Try it => Read through the lines below for the string "glass" and copy each one that has it.

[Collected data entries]
--------------------
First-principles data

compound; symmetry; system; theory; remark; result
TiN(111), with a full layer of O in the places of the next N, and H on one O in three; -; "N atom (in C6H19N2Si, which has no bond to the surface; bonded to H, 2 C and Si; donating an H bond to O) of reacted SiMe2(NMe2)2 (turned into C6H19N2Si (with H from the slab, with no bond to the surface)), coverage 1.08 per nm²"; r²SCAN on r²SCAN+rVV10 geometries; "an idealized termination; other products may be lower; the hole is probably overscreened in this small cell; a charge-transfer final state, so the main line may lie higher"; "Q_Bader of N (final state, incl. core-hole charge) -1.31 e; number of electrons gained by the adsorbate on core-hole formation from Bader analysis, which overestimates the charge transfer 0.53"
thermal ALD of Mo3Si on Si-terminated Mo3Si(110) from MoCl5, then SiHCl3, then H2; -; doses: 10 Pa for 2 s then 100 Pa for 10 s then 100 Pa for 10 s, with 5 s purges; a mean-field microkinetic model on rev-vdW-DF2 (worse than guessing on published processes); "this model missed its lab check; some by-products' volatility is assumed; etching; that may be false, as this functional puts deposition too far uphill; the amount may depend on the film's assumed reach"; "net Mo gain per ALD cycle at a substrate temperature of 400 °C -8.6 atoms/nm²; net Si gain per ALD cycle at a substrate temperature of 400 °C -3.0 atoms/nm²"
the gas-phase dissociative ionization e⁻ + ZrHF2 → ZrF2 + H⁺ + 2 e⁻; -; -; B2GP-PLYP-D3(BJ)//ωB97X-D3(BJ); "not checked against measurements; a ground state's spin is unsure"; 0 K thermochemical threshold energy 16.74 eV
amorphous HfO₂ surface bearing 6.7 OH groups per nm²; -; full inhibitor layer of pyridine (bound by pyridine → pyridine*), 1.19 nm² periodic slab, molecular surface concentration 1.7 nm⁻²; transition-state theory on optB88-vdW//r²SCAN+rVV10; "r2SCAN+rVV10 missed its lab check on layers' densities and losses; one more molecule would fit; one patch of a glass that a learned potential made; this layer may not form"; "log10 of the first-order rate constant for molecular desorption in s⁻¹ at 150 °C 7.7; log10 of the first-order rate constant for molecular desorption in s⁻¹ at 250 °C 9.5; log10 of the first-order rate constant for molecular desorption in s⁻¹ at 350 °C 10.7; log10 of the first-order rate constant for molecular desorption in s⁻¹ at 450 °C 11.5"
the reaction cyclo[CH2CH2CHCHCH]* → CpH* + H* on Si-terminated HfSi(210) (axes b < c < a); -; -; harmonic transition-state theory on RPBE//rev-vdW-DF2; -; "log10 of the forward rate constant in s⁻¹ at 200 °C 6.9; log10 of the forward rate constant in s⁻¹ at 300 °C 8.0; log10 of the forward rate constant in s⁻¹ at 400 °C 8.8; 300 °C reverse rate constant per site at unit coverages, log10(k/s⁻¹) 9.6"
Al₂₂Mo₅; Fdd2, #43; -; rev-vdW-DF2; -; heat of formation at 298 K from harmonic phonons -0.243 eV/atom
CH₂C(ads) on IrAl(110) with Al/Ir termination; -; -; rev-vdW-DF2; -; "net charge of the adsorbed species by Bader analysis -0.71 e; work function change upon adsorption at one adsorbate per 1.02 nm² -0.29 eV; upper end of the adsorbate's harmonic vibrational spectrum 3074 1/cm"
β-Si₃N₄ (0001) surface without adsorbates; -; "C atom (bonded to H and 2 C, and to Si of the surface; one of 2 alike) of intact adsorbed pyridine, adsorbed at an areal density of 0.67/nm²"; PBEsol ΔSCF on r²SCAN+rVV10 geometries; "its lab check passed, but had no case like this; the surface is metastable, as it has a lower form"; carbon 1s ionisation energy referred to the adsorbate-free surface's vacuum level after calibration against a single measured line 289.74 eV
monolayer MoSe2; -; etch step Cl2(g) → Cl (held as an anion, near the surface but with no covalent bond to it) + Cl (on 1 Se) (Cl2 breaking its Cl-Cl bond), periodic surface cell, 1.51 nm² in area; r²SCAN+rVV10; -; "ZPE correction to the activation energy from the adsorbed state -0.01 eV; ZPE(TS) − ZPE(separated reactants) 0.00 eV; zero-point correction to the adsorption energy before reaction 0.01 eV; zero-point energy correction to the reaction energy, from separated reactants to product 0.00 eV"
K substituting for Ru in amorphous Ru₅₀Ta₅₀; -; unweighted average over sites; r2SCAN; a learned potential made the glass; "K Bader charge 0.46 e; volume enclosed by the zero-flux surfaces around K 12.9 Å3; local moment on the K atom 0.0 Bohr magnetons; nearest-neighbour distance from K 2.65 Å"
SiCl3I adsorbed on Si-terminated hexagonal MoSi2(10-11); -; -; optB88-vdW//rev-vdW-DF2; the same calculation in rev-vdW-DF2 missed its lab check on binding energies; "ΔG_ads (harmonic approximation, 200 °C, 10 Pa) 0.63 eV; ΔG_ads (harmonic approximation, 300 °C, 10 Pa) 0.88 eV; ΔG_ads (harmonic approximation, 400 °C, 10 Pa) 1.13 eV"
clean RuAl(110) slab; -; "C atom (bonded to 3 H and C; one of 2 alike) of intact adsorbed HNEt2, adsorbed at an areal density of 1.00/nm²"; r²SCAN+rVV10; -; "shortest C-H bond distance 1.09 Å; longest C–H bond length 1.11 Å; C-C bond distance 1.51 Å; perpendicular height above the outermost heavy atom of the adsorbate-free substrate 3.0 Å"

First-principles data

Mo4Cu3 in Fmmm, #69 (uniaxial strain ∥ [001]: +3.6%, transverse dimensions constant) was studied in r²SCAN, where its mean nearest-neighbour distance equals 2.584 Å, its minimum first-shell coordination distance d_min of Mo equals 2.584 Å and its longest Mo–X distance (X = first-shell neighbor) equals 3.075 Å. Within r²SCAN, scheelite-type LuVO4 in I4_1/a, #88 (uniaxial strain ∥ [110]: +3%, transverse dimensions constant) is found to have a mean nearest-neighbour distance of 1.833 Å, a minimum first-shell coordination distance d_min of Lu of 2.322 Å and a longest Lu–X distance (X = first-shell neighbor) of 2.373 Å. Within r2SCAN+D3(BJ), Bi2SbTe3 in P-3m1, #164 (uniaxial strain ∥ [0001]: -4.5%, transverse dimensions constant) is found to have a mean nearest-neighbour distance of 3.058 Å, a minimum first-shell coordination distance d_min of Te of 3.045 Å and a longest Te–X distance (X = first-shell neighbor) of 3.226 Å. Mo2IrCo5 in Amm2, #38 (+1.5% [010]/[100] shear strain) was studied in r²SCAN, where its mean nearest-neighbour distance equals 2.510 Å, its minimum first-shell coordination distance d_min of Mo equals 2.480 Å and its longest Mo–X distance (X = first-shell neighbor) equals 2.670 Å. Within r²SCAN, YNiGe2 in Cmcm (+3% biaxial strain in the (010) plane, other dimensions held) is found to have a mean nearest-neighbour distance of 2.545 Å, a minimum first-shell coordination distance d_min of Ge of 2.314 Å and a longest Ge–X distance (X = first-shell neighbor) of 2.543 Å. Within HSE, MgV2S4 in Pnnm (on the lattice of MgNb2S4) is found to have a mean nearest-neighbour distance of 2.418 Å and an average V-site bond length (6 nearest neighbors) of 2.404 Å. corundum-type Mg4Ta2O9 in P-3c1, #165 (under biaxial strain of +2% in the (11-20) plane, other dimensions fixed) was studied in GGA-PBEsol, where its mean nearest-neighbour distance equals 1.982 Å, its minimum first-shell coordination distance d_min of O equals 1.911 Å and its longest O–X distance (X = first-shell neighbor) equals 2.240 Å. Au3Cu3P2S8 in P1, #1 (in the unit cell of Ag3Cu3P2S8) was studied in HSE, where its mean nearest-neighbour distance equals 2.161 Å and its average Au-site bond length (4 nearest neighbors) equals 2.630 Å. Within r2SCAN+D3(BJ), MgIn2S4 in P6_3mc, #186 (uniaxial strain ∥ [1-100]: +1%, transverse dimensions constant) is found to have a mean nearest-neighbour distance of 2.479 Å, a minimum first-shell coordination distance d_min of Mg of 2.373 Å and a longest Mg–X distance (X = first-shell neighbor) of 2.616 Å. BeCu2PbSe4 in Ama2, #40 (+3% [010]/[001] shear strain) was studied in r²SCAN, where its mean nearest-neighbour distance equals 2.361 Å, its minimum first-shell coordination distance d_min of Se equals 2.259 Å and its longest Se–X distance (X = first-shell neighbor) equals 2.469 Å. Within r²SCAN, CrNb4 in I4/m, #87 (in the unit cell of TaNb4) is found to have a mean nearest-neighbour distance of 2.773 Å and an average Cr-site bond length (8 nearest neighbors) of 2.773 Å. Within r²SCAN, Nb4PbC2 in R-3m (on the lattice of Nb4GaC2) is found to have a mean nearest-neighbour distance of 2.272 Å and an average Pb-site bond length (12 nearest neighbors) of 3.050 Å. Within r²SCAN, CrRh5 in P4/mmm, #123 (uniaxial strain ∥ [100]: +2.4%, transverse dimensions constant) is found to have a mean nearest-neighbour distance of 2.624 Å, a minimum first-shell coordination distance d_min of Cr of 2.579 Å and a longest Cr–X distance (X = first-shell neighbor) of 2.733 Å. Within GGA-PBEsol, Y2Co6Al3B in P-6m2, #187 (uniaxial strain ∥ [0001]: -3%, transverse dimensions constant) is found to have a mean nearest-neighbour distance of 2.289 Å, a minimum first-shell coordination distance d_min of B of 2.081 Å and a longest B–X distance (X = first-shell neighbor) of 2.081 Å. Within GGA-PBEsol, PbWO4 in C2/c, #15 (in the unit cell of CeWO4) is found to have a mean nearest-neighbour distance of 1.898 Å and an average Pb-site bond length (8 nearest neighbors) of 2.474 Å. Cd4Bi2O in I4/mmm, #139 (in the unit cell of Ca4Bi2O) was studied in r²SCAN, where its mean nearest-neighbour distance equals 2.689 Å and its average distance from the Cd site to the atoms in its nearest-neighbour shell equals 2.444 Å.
--------------------
Response box =>
amorphous HfO₂ surface bearing 6.7 OH groups per nm²; -; full inhibitor layer of pyridine (bound by pyridine → pyridine*), 1.19 nm² periodic slab, molecular surface concentration 1.7 nm⁻²; transition-state theory on optB88-vdW//r²SCAN+rVV10; "r2SCAN+rVV10 missed its lab check on layers' densities and losses; one more molecule would fit; one patch of a glass that a learned potential made; this layer may not form"; "log10 of the first-order rate constant for molecular desorption in s⁻¹ at 150 °C 7.7; log10 of the first-order rate constant for molecular desorption in s⁻¹ at 250 °C 9.5; log10 of the first-order rate constant for molecular desorption in s⁻¹ at 350 °C 10.7; log10 of the first-order rate constant for molecular desorption in s⁻¹ at 450 °C 11.5"
K substituting for Ru in amorphous Ru₅₀Ta₅₀; -; unweighted average over sites; r2SCAN; a learned potential made the glass; "K Bader charge 0.46 e; volume enclosed by the zero-flux surfaces around K 12.9 Å3; local moment on the K atom 0.0 Bohr magnetons; nearest-neighbour distance from K 2.65 Å"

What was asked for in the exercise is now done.